## YOUR OBJECTIVE
Every record must be retyped exactly as it reads.

## RECORDS FOR PROCESSING

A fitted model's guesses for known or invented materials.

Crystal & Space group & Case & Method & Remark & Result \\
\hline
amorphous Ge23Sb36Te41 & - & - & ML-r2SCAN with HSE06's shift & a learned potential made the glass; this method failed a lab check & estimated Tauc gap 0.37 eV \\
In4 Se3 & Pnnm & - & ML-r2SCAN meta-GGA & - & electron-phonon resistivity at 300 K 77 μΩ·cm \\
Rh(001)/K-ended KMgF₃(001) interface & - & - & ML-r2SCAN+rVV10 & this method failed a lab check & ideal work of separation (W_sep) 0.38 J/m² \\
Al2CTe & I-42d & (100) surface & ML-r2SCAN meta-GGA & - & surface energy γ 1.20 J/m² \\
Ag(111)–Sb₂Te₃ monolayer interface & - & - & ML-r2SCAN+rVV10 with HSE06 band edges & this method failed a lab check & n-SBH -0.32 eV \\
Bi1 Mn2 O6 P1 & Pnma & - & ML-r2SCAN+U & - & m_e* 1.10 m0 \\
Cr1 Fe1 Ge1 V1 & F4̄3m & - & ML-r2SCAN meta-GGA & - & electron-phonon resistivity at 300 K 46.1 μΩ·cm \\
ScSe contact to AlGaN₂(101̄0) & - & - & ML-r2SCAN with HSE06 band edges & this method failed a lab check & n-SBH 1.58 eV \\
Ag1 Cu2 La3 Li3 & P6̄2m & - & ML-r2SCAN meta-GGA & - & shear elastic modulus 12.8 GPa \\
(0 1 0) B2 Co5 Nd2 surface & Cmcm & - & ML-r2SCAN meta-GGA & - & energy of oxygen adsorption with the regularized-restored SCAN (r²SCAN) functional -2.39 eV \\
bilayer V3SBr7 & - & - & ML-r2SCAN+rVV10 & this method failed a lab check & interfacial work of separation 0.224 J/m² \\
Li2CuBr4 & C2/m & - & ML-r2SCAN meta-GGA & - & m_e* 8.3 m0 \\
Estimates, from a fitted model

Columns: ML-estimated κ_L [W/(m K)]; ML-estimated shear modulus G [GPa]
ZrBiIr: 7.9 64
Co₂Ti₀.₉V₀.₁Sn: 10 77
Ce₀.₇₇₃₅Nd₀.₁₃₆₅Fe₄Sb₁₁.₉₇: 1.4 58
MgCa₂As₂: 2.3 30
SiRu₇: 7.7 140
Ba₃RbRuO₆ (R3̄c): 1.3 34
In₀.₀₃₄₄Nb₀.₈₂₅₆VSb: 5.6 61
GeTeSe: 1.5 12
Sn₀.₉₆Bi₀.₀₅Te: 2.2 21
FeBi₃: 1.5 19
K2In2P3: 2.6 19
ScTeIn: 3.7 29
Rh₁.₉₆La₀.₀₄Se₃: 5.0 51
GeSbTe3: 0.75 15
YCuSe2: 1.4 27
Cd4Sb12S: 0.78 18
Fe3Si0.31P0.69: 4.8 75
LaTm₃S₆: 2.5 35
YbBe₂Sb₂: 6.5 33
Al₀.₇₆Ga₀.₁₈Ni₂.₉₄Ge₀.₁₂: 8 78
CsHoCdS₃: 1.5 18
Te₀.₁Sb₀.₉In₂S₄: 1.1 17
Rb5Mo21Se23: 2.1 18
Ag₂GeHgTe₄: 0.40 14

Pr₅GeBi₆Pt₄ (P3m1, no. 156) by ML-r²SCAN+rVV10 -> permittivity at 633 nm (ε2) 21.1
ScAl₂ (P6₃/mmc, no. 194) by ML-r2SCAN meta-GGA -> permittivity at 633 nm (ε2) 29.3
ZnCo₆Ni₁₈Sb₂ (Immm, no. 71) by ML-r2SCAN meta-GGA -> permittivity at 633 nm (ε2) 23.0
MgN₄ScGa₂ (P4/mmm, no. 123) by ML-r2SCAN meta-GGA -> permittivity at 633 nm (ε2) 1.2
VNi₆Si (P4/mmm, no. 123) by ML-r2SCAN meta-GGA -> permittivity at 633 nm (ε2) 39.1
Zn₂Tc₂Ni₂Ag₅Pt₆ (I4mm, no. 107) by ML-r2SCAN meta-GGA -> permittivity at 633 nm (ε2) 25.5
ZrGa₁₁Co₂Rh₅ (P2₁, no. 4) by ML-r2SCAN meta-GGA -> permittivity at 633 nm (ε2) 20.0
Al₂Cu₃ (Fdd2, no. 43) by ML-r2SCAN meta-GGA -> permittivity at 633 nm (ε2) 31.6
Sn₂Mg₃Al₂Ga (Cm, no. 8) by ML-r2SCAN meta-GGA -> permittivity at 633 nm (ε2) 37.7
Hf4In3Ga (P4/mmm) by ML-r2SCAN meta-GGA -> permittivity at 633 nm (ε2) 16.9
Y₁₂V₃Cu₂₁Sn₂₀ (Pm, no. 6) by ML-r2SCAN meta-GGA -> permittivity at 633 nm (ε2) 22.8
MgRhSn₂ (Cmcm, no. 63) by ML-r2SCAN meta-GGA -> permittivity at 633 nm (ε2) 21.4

## RESULT
A fitted model's guesses for known or invented materials.

Crystal & Space group & Case & Method & Remark & Result \\
\hline
amorphous Ge23Sb36Te41 & - & - & ML-r2SCAN with HSE06's shift & a learned potential made the glass; this method failed a lab check & estimated Tauc gap 0.37 eV \\
In4 Se3 & Pnnm & - & ML-r2SCAN meta-GGA & - & electron-phonon resistivity at 300 K 77 μΩ·cm \\
Rh(001)/K-ended KMgF₃(001) interface & - & - & ML-r2SCAN+rVV10 & this method failed a lab check & ideal work of separation (W_sep) 0.38 J/m² \\
Al2CTe & I-42d & (100) surface & ML-r2SCAN meta-GGA & - & surface energy γ 1.20 J/m² \\
Ag(111)–Sb₂Te₃ monolayer interface & - & - & ML-r2SCAN+rVV10 with HSE06 band edges & this method failed a lab check & n-SBH -0.32 eV \\
Bi1 Mn2 O6 P1 & Pnma & - & ML-r2SCAN+U & - & m_e* 1.10 m0 \\
Cr1 Fe1 Ge1 V1 & F4̄3m & - & ML-r2SCAN meta-GGA & - & electron-phonon resistivity at 300 K 46.1 μΩ·cm \\
ScSe contact to AlGaN₂(101̄0) & - & - & ML-r2SCAN with HSE06 band edges & this method failed a lab check & n-SBH 1.58 eV \\
Ag1 Cu2 La3 Li3 & P6̄2m & - & ML-r2SCAN meta-GGA & - & shear elastic modulus 12.8 GPa \\
(0 1 0) B2 Co5 Nd2 surface & Cmcm & - & ML-r2SCAN meta-GGA & - & energy of oxygen adsorption with the regularized-restored SCAN (r²SCAN) functional -2.39 eV \\
bilayer V3SBr7 & - & - & ML-r2SCAN+rVV10 & this method failed a lab check & interfacial work of separation 0.224 J/m² \\
Li2CuBr4 & C2/m & - & ML-r2SCAN meta-GGA & - & m_e* 8.3 m0 \\
Estimates, from a fitted model

Columns: ML-estimated κ_L [W/(m K)]; ML-estimated shear modulus G [GPa]
ZrBiIr: 7.9 64
Co₂Ti₀.₉V₀.₁Sn: 10 77
Ce₀.₇₇₃₅Nd₀.₁₃₆₅Fe₄Sb₁₁.₉₇: 1.4 58
MgCa₂As₂: 2.3 30
SiRu₇: 7.7 140
Ba₃RbRuO₆ (R3̄c): 1.3 34
In₀.₀₃₄₄Nb₀.₈₂₅₆VSb: 5.6 61
GeTeSe: 1.5 12
Sn₀.₉₆Bi₀.₀₅Te: 2.2 21
FeBi₃: 1.5 19
K2In2P3: 2.6 19
ScTeIn: 3.7 29
Rh₁.₉₆La₀.₀₄Se₃: 5.0 51
GeSbTe3: 0.75 15
YCuSe2: 1.4 27
Cd4Sb12S: 0.78 18
Fe3Si0.31P0.69: 4.8 75
LaTm₃S₆: 2.5 35
YbBe₂Sb₂: 6.5 33
Al₀.₇₆Ga₀.₁₈Ni₂.₉₄Ge₀.₁₂: 8 78
CsHoCdS₃: 1.5 18
Te₀.₁Sb₀.₉In₂S₄: 1.1 17
Rb5Mo21Se23: 2.1 18
Ag₂GeHgTe₄: 0.40 14

Pr₅GeBi₆Pt₄ (P3m1, no. 156) by ML-r²SCAN+rVV10 -> permittivity at 633 nm (ε2) 21.1
ScAl₂ (P6₃/mmc, no. 194) by ML-r2SCAN meta-GGA -> permittivity at 633 nm (ε2) 29.3
ZnCo₆Ni₁₈Sb₂ (Immm, no. 71) by ML-r2SCAN meta-GGA -> permittivity at 633 nm (ε2) 23.0
MgN₄ScGa₂ (P4/mmm, no. 123) by ML-r2SCAN meta-GGA -> permittivity at 633 nm (ε2) 1.2
VNi₆Si (P4/mmm, no. 123) by ML-r2SCAN meta-GGA -> permittivity at 633 nm (ε2) 39.1
Zn₂Tc₂Ni₂Ag₅Pt₆ (I4mm, no. 107) by ML-r2SCAN meta-GGA -> permittivity at 633 nm (ε2) 25.5
ZrGa₁₁Co₂Rh₅ (P2₁, no. 4) by ML-r2SCAN meta-GGA -> permittivity at 633 nm (ε2) 20.0
Al₂Cu₃ (Fdd2, no. 43) by ML-r2SCAN meta-GGA -> permittivity at 633 nm (ε2) 31.6
Sn₂Mg₃Al₂Ga (Cm, no. 8) by ML-r2SCAN meta-GGA -> permittivity at 633 nm (ε2) 37.7
Hf4In3Ga (P4/mmm) by ML-r2SCAN meta-GGA -> permittivity at 633 nm (ε2) 16.9
Y₁₂V₃Cu₂₁Sn₂₀ (Pm, no. 6) by ML-r2SCAN meta-GGA -> permittivity at 633 nm (ε2) 22.8
MgRhSn₂ (Cmcm, no. 63) by ML-r2SCAN meta-GGA -> permittivity at 633 nm (ε2) 21.4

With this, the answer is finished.